**BRIEF**
Make an exact copy of all the records.

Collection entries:
----

Properties predicted by machine learning for materials that may not exist (not first-principles results).

Calculations on an InBr(010) [Cmcm]/LaCuOS(101) [P4/nmm] junction, lattice match 2 with ML-r2SCAN+rVV10 (remark: this method failed a lab check) yield a work of separation W_sep of 0.63 J/m².
With ML-r2SCAN+rVV10, we obtain for F-43m GaSb(110) on P4/nmm BaHBr(001) (remark: this method failed a lab check) a work of separation W_sep of 0.20 J/m².
With ML-r2SCAN+rVV10, we obtain for amorphous Si67B26Al7 oxynitride with 23% N (remark: a learned potential made the glass) an energy of formation of -2.37 eV atom⁻¹.
With ML-r2SCAN with hybrid band edges, we obtain for the Zn0.6Y0.4O1.2–InGaAs2 interface (remark: a learned potential made the glass; this method failed a lab check) an electron barrier height of 1.28 eV.
With ML-HSE06 + SOC, we obtain for In0.3125Al0.3125Ga0.375As0.4375Sb0.5625/In0.25Al0.75As0.3125Sb0.6875, coherently strained to (001)-oriented GaSb (remark: this method failed a lab check) a VBO (In0.3125Al0.3125Ga0.375As0.4375Sb0.5625 − In0.25Al0.75As0.3125Sb0.6875) of 0.13 eV.
With ML-DFT (r2SCAN), we obtain for the (101) surface of tetragonal LaGeSe (P4/nmm, No. 129) an E_vac − E_F of 4.19 eV.
With ML-r2SCAN+rVV10 with HSE06 band edges, we obtain for a SiO2(10-10) [P3_221]/SrMg2Sb2(0001) [P-3m1] heterostructure a VBO (SiO2 − SrMg2Sb2) of -4.45 eV.
Calculations on amorphous SiO2/HfO2 with an oxide layer of 75% Mo and 25% Tc with ML-DFT (r2SCAN) (remark: a learned potential made the glass; this method failed a lab check; the HfO2 is largely crystalline) yield a threshold voltage shift of -0.226 V.
With ML-hybrid DFT (HSE06), we obtain for a niobium atom occupying a zirconium lattice site in cubic Ba2ZrTiO6 (Fm-3m, No. 225) (remark: further charges may be stable) a (0/+1) level relative to the valence band maximum of 3.59 eV.
With ML-DFT (r2SCAN), we obtain for monoclinic Ag6Si2O7 (P2/c, No. 13) a predicted energy gap of 0.57 eV.
Calculations on rhombohedral NaCu3Ti4Al12 (R-3m, No. 166) with ML-DFT (r2SCAN) yield an incompressibility of 104 GPa.
With ML-DFT (r2SCAN), we obtain for TlSc5O8 (C2/m) an electron effective mass m* of 1.54 m_0.
Calculations on the (0001) surface of hexagonal RhSb (P6_3/mmc, No. 194) with ML-DFT (r2SCAN) yield a surface energy of 1.36 J/m².
With ML-r2SCAN+rVV10, we obtain for amorphous La53Ca25Se22 oxide (remark: a learned potential made the glass) an energy of formation of -3.03 eV atom⁻¹.
Calculations on interstitial calcium in cubic Li2CaSi (P-43m, No. 215) with ML-hybrid DFT (HSE06) (remark: further charges may be stable) yield a (0/+1) level relative to the valence band maximum of 0.57 eV.
Calculations on amorphous SiO2/HfO2 with an oxide layer of 50% Al and 50% Li with ML-DFT (r2SCAN) (remark: a learned potential made the glass; this method failed a lab check; the HfO2 is largely crystalline) yield a threshold voltage shift of -0.511 V.
Calculations on the Mo(110)/N-terminated antiperovskite-type Ti3AlN(001) interface with ML-r2SCAN+rVV10 (remark: this method failed a lab check) yield a work of separation W_sep of 3.84 J/m².
With ML-hybrid DFT (HSE06), we obtain for F on Se's site in NaPrSe2 (Fd-3m) (remark: further charges may be stable; 4f levels left out) a (0/+1) level relative to the valence band maximum of 2.36 eV.
Calculations on monoclinic H12C2N6O7 (P2_1/c, No. 14) with ML-r2SCAN+rVV10 yield a hole mass of 15.0 m_0.
With ML-r2SCAN+rVV10, we obtain for orthorhombic C2H2BrN3 (Pbca, No. 61) an incompressibility of 14.0 GPa.
Calculations on barium-gallium-selenium glass (31 at.% Ba, 30 at.% Ga and 39 at.% Se) with ML-r2SCAN+rVV10 (remark: a learned potential made the glass) yield a Young's modulus (Y) of 34.0 GPa.
With ML-DFT (r2SCAN), we obtain for tetragonal Ti5B2P (I4/mcm, No. 140) a heat of formation of -0.84 eV atom⁻¹.
Calculations on the (010) surface of BaPdO2 (Cmcm) with ML-RPBE yield a RPBE adsorption energy of H of 0.00 eV.
With ML-HSE06 on a learned potential's paths, we obtain for migration of the selenium vacancy in cubic Gd2Sn2Se7 (Fd-3m, No. 227) (ion charge: -2, path: the easiest) an activation barrier for hopping of 0.71 eV.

----

**RESULT OF THIS EXERCISE**
Properties predicted by machine learning for materials that may not exist (not first-principles results).

Calculations on an InBr(010) [Cmcm]/LaCuOS(101) [P4/nmm] junction, lattice match 2 with ML-r2SCAN+rVV10 (remark: this method failed a lab check) yield a work of separation W_sep of 0.63 J/m².
With ML-r2SCAN+rVV10, we obtain for F-43m GaSb(110) on P4/nmm BaHBr(001) (remark: this method failed a lab check) a work of separation W_sep of 0.20 J/m².
With ML-r2SCAN+rVV10, we obtain for amorphous Si67B26Al7 oxynitride with 23% N (remark: a learned potential made the glass) an energy of formation of -2.37 eV atom⁻¹.
With ML-r2SCAN with hybrid band edges, we obtain for the Zn0.6Y0.4O1.2–InGaAs2 interface (remark: a learned potential made the glass; this method failed a lab check) an electron barrier height of 1.28 eV.
With ML-HSE06 + SOC, we obtain for In0.3125Al0.3125Ga0.375As0.4375Sb0.5625/In0.25Al0.75As0.3125Sb0.6875, coherently strained to (001)-oriented GaSb (remark: this method failed a lab check) a VBO (In0.3125Al0.3125Ga0.375As0.4375Sb0.5625 − In0.25Al0.75As0.3125Sb0.6875) of 0.13 eV.
With ML-DFT (r2SCAN), we obtain for the (101) surface of tetragonal LaGeSe (P4/nmm, No. 129) an E_vac − E_F of 4.19 eV.
With ML-r2SCAN+rVV10 with HSE06 band edges, we obtain for a SiO2(10-10) [P3_221]/SrMg2Sb2(0001) [P-3m1] heterostructure a VBO (SiO2 − SrMg2Sb2) of -4.45 eV.
Calculations on amorphous SiO2/HfO2 with an oxide layer of 75% Mo and 25% Tc with ML-DFT (r2SCAN) (remark: a learned potential made the glass; this method failed a lab check; the HfO2 is largely crystalline) yield a threshold voltage shift of -0.226 V.
With ML-hybrid DFT (HSE06), we obtain for a niobium atom occupying a zirconium lattice site in cubic Ba2ZrTiO6 (Fm-3m, No. 225) (remark: further charges may be stable) a (0/+1) level relative to the valence band maximum of 3.59 eV.
With ML-DFT (r2SCAN), we obtain for monoclinic Ag6Si2O7 (P2/c, No. 13) a predicted energy gap of 0.57 eV.
Calculations on rhombohedral NaCu3Ti4Al12 (R-3m, No. 166) with ML-DFT (r2SCAN) yield an incompressibility of 104 GPa.
With ML-DFT (r2SCAN), we obtain for TlSc5O8 (C2/m) an electron effective mass m* of 1.54 m_0.
Calculations on the (0001) surface of hexagonal RhSb (P6_3/mmc, No. 194) with ML-DFT (r2SCAN) yield a surface energy of 1.36 J/m².
With ML-r2SCAN+rVV10, we obtain for amorphous La53Ca25Se22 oxide (remark: a learned potential made the glass) an energy of formation of -3.03 eV atom⁻¹.
Calculations on interstitial calcium in cubic Li2CaSi (P-43m, No. 215) with ML-hybrid DFT (HSE06) (remark: further charges may be stable) yield a (0/+1) level relative to the valence band maximum of 0.57 eV.
Calculations on amorphous SiO2/HfO2 with an oxide layer of 50% Al and 50% Li with ML-DFT (r2SCAN) (remark: a learned potential made the glass; this method failed a lab check; the HfO2 is largely crystalline) yield a threshold voltage shift of -0.511 V.
Calculations on the Mo(110)/N-terminated antiperovskite-type Ti3AlN(001) interface with ML-r2SCAN+rVV10 (remark: this method failed a lab check) yield a work of separation W_sep of 3.84 J/m².
With ML-hybrid DFT (HSE06), we obtain for F on Se's site in NaPrSe2 (Fd-3m) (remark: further charges may be stable; 4f levels left out) a (0/+1) level relative to the valence band maximum of 2.36 eV.
Calculations on monoclinic H12C2N6O7 (P2_1/c, No. 14) with ML-r2SCAN+rVV10 yield a hole mass of 15.0 m_0.
With ML-r2SCAN+rVV10, we obtain for orthorhombic C2H2BrN3 (Pbca, No. 61) an incompressibility of 14.0 GPa.
Calculations on barium-gallium-selenium glass (31 at.% Ba, 30 at.% Ga and 39 at.% Se) with ML-r2SCAN+rVV10 (remark: a learned potential made the glass) yield a Young's modulus (Y) of 34.0 GPa.
With ML-DFT (r2SCAN), we obtain for tetragonal Ti5B2P (I4/mcm, No. 140) a heat of formation of -0.84 eV atom⁻¹.
Calculations on the (010) surface of BaPdO2 (Cmcm) with ML-RPBE yield a RPBE adsorption energy of H of 0.00 eV.
With ML-HSE06 on a learned potential's paths, we obtain for migration of the selenium vacancy in cubic Gd2Sn2Se7 (Fd-3m, No. 227) (ion charge: -2, path: the easiest) an activation barrier for hopping of 0.71 eV.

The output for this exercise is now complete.